Once you reach the line containing "Within TPSS, a" in the entries below, write out that line and each one after it down to the line containing "Within GGA-PBEsol, a sheet", exactly and with nothing added.

(Collection entries)
------------------------------------------------------------
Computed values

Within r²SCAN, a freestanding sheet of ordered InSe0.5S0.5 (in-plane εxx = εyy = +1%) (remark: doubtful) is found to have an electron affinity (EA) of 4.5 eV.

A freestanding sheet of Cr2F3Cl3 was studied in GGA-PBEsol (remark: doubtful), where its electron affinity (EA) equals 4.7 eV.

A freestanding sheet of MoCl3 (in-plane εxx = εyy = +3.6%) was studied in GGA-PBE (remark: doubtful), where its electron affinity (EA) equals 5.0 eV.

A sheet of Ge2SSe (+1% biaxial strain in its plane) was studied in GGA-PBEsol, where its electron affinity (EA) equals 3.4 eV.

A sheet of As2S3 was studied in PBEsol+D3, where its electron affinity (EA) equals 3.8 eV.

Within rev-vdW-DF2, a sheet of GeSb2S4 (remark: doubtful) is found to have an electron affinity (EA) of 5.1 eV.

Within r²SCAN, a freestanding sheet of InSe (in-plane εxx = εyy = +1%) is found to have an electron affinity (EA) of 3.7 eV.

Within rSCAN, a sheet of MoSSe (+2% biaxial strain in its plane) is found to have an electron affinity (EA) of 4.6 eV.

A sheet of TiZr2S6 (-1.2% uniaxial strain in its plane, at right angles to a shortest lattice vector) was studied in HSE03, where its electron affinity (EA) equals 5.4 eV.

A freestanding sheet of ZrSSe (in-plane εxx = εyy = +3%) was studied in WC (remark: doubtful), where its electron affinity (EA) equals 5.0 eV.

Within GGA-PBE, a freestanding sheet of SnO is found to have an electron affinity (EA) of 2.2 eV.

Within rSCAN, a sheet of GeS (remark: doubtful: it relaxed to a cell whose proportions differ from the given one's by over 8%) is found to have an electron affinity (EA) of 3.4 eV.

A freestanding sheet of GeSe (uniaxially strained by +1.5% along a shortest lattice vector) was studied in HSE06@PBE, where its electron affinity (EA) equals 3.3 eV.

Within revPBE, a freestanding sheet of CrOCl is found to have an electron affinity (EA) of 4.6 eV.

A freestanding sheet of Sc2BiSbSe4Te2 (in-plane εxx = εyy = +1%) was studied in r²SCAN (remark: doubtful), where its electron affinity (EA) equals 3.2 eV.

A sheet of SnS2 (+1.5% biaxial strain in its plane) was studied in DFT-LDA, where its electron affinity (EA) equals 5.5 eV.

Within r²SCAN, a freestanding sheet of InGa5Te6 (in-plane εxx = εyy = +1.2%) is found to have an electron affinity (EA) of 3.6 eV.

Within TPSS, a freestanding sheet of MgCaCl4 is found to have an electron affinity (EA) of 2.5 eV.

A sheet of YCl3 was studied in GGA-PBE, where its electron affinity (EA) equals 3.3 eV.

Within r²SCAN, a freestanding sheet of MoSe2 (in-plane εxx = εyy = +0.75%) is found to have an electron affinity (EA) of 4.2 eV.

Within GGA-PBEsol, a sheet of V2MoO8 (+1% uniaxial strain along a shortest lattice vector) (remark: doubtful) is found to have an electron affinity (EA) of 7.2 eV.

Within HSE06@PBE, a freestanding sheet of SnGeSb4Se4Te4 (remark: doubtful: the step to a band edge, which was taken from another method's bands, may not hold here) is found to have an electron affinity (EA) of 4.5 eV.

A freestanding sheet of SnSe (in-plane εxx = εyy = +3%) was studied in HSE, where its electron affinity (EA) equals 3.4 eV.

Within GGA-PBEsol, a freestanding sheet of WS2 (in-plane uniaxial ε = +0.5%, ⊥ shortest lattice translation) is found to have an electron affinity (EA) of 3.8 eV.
------------------------------------------------------------
### Solved problem
Within TPSS, a freestanding sheet of MgCaCl4 is found to have an electron affinity (EA) of 2.5 eV.

A sheet of YCl3 was studied in GGA-PBE, where its electron affinity (EA) equals 3.3 eV.

Within r²SCAN, a freestanding sheet of MoSe2 (in-plane εxx = εyy = +0.75%) is found to have an electron affinity (EA) of 4.2 eV.

Within GGA-PBEsol, a sheet of V2MoO8 (+1% uniaxial strain along a shortest lattice vector) (remark: doubtful) is found to have an electron affinity (EA) of 7.2 eV.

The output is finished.